**Problem details**
Within the records that follow, find every line containing the string "PBEsol". Copy those lines.

**Given data**

== Segment start ==

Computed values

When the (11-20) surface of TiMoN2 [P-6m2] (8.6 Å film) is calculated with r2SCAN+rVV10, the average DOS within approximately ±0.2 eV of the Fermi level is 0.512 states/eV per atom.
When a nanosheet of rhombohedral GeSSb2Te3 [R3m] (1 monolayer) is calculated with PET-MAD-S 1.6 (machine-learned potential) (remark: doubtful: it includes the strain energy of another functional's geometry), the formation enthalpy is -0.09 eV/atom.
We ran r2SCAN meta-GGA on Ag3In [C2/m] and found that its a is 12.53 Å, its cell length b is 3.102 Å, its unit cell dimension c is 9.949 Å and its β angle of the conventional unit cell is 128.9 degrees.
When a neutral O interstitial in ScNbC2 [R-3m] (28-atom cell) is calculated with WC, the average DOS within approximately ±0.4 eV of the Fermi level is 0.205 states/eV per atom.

== Segment end ==
== Segment start ==

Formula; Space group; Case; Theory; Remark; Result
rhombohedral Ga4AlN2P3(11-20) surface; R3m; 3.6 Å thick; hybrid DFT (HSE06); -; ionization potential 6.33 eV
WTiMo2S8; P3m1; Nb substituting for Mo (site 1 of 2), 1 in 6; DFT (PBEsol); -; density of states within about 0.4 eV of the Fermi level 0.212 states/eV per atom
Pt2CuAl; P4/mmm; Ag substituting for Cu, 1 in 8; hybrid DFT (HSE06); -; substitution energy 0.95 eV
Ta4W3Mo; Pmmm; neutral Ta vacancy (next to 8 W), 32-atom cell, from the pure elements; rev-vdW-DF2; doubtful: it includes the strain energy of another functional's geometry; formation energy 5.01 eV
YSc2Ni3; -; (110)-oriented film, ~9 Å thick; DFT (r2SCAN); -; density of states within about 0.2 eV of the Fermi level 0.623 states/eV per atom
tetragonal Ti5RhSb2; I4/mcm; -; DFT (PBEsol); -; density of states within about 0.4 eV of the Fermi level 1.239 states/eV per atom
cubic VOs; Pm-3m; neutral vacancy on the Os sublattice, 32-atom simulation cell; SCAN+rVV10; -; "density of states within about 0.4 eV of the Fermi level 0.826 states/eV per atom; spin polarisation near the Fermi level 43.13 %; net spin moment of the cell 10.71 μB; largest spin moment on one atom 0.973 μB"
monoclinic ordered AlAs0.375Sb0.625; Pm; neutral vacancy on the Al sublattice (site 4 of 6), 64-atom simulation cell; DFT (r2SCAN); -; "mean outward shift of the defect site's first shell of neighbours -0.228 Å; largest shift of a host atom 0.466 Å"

== Segment end ==
== Segment start ==

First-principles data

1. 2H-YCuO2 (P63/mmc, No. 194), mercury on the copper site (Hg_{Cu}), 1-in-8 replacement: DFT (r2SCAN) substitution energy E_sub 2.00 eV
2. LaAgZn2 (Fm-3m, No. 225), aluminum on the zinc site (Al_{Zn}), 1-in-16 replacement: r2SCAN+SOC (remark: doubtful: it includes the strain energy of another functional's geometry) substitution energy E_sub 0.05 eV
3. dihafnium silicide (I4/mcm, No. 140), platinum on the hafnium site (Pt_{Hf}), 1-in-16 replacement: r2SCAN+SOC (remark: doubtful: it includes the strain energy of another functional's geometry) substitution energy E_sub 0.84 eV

== Segment end ==

**Your response**
WTiMo2S8; P3m1; Nb substituting for Mo (site 1 of 2), 1 in 6; DFT (PBEsol); -; density of states within about 0.4 eV of the Fermi level 0.212 states/eV per atom
tetragonal Ti5RhSb2; I4/mcm; -; DFT (PBEsol); -; density of states within about 0.4 eV of the Fermi level 1.239 states/eV per atom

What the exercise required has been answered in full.